## WHAT THE TASK ASKS
Up to and including the line with "TaZrC2 in Pmmn", please reproduce the lines below exactly, beginning with the first.

(Entries taken from a collection)
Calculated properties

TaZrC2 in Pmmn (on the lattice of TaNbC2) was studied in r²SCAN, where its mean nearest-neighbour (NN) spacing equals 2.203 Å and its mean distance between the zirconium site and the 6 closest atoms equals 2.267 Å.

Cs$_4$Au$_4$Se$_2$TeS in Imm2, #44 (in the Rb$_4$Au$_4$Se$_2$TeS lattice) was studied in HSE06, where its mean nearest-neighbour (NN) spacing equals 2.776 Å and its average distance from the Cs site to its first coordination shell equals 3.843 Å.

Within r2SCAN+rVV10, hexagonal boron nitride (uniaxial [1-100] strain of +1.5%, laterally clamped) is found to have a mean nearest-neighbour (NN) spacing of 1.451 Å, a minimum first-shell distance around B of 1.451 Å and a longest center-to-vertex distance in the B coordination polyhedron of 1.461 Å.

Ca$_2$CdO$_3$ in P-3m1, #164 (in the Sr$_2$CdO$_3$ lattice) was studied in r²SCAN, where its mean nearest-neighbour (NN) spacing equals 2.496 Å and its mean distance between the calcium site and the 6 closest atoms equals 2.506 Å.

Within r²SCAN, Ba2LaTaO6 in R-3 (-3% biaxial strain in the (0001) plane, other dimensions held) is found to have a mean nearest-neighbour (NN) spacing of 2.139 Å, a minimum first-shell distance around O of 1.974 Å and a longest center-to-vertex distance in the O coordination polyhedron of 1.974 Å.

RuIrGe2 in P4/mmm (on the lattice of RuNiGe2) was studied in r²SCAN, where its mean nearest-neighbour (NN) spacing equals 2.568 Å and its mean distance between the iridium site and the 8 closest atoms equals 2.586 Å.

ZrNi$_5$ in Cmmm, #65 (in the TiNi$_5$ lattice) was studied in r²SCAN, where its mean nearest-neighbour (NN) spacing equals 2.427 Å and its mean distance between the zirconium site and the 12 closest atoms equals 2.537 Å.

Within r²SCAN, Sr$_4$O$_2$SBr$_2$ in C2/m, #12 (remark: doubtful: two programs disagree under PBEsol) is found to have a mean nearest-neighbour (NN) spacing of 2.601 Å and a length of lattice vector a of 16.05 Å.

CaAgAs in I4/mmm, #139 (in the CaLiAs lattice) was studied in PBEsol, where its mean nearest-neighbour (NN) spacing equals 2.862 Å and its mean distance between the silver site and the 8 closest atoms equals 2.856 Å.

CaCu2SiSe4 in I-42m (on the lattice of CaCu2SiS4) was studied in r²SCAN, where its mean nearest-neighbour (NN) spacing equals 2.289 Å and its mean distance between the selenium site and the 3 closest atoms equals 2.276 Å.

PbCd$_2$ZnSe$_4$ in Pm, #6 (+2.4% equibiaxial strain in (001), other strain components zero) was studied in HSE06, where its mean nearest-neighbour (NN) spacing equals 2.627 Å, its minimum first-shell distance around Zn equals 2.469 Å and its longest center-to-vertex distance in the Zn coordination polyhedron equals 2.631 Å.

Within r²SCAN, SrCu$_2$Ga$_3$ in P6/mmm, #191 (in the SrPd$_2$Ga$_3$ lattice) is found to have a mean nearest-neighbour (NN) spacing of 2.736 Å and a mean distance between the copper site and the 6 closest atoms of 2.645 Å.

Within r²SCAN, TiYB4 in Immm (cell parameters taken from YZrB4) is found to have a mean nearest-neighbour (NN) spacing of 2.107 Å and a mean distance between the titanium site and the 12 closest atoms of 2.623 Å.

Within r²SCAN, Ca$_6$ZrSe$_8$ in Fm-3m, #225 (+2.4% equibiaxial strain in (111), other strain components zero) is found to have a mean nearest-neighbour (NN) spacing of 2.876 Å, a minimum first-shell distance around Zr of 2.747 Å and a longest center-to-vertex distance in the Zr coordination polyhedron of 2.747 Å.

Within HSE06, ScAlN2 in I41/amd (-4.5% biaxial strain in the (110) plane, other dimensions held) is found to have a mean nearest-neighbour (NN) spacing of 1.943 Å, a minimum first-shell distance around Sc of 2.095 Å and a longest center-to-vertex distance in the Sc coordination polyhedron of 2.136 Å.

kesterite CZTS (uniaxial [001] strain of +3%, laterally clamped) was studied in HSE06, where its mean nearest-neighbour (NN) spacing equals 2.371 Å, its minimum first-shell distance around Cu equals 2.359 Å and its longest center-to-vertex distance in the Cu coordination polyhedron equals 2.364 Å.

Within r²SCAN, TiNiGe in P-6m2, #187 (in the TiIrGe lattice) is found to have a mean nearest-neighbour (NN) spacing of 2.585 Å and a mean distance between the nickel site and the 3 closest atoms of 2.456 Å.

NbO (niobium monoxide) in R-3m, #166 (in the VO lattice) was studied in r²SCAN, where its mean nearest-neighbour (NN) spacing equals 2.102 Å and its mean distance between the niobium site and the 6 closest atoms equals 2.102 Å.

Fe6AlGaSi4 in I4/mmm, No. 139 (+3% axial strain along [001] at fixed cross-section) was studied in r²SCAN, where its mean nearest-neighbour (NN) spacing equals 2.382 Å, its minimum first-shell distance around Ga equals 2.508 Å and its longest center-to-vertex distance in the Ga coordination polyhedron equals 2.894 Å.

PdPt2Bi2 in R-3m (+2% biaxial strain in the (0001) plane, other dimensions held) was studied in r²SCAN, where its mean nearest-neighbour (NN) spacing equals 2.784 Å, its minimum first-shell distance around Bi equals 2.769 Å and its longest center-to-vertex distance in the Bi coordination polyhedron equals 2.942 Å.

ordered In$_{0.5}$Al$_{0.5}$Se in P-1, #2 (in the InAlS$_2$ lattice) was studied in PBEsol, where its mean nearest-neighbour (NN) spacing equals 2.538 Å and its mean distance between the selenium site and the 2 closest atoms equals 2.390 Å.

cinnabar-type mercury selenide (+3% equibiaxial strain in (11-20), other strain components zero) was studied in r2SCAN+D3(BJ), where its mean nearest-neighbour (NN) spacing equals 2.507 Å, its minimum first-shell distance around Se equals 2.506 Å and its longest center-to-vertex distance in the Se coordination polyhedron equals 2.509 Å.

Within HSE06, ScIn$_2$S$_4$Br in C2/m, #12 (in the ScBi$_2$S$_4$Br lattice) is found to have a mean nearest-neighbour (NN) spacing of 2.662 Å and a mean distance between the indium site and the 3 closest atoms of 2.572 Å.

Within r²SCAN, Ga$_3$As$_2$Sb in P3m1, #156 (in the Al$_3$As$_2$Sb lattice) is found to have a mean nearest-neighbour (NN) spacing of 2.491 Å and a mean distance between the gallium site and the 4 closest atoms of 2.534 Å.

## WRITTEN ANSWER
Calculated properties

TaZrC2 in Pmmn (on the lattice of TaNbC2) was studied in r²SCAN, where its mean nearest-neighbour (NN) spacing equals 2.203 Å and its mean distance between the zirconium site and the 6 closest atoms equals 2.267 Å.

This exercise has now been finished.